## Problem description
Only the lines with "slab" in the entries below belong in the answer; please copy them.

## Material for this exercise
——

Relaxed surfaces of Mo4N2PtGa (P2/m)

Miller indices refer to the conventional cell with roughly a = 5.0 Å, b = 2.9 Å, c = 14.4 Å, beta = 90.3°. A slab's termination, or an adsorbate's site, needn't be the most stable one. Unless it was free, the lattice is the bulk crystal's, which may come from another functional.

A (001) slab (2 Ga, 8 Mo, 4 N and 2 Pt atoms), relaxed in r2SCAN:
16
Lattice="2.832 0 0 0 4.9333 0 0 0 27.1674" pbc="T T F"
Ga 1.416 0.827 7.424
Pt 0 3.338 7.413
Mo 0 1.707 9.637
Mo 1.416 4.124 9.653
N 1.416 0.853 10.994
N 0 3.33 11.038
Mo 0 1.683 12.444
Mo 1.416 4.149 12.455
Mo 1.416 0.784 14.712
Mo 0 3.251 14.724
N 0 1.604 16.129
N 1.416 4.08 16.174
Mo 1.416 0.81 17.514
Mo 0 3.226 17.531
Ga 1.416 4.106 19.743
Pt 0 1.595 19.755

——

## Your response
Miller indices refer to the conventional cell with roughly a = 5.0 Å, b = 2.9 Å, c = 14.4 Å, beta = 90.3°. A slab's termination, or an adsorbate's site, needn't be the most stable one. Unless it was free, the lattice is the bulk crystal's, which may come from another functional.
A (001) slab (2 Ga, 8 Mo, 4 N and 2 Pt atoms), relaxed in r2SCAN:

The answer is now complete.